> [WHAT IS REQUIRED] Once the line holding "Na 2.858 2.902 9.506" is found in the listing below, write it out and each later line exactly, up to and including the one holding "O 1.663 2.647 13.09".

------ MATERIAL SHOWN

Relaxed surfaces of Bi2NaFeO6 (R3)

Miller indices refer to the conventional cell with roughly a = 5.7 Å, c = 14.2 Å. A slab's termination, or an adsorbate's site, needn't be the most stable one. Unless it was free, the lattice is the bulk crystal's, which may come from another functional.

A (01-12) slab (8 Bi, 4 Fe, 4 Na and 24 O atoms, net moment 0.6 μB), relaxed in r2SCAN+U with the first 18 atoms held:
40
Lattice="5.6893 0 0 -0.0006 5.6802 0 0 0 29.2014" pbc="T T F"
O 3.891 2.08 11.536
Fe 2.846 0.235 11.643
Bi 5.688 3.158 11.699
O 1.662 4.43 12.106
O 1.326 1.608 12.207
Bi 2.84 2.815 13.458
Na 0.001 0.122 13.567
O 3.318 0.554 13.678
O 5.213 3.248 13.771
O 1.666 2.068 15.431
O 1.047 4.916 15.546
Bi 2.845 0.313 15.709
Fe 0.002 3.07 15.653
O 4.508 1.585 16.117
O 4.171 4.443 16.217
Bi 5.686 5.65 17.469
Na 2.846 2.958 17.577
O 0.474 3.39 17.688
Bi 2.78 0.273 7.541
O 1.397 2.045 7.48
O 0.939 4.717 7.562
Fe 0.024 3.077 7.897
O 4.551 1.66 8.12
O 4.258 4.326 8.252
Bi 5.675 0.01 9.368
Na 2.858 2.902 9.506
O 2.405 0.355 9.655
O 0.582 3.364 9.751
O 4.527 4.93 11.411
O 2.359 0.351 17.823
O 4.538 4.948 19.346
O 3.789 2.147 19.514
Fe 2.864 0.193 19.701
Bi 0.004 3.113 19.713
O 1.21 1.484 20.183
O 1.75 4.299 20.171
O 3.286 0.499 21.488
Bi 2.93 2.662 21.475
Na 5.579 5.678 21.457
O 5.038 3.305 21.669

A (10-14) slab (8 Bi, 4 Fe, 4 Na and 24 O atoms), relaxed in r2SCAN+U with the first 16 atoms held:
40
Lattice="5.6893 0 0 0.0019 8.0206 0 0 0 26.1622" pbc="T T F"
O 3.319 4.217 11.283
O 2.368 0.3 11.43
Bi 2.845 6.248 11.522
Fe 2.847 2.182 11.605
Na 0.002 4.106 11.716
Bi 5.687 8.008 11.863
O 4.511 1.961 12.607
O 1.049 6.087 12.6
O 1.663 2.647 13.09
O 4.172 6.758 13.072
O 0.473 0.21 14.124
O 5.214 4.313 14.27
Bi 0 2.241 14.362
Fe 0.004 6.196 14.445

------------

> [OUTPUT FOR THIS EXERCISE]
Na 2.858 2.902 9.506
O 2.405 0.355 9.655
O 0.582 3.364 9.751
O 4.527 4.93 11.411
O 2.359 0.351 17.823
O 4.538 4.948 19.346
O 3.789 2.147 19.514
Fe 2.864 0.193 19.701
Bi 0.004 3.113 19.713
O 1.21 1.484 20.183
O 1.75 4.299 20.171
O 3.286 0.499 21.488
Bi 2.93 2.662 21.475
Na 5.579 5.678 21.457
O 5.038 3.305 21.669

A (10-14) slab (8 Bi, 4 Fe, 4 Na and 24 O atoms), relaxed in r2SCAN+U with the first 16 atoms held:
40
Lattice="5.6893 0 0 0.0019 8.0206 0 0 0 26.1622" pbc="T T F"
O 3.319 4.217 11.283
O 2.368 0.3 11.43
Bi 2.845 6.248 11.522
Fe 2.847 2.182 11.605
Na 0.002 4.106 11.716
Bi 5.687 8.008 11.863
O 4.511 1.961 12.607
O 1.049 6.087 12.6
O 1.663 2.647 13.09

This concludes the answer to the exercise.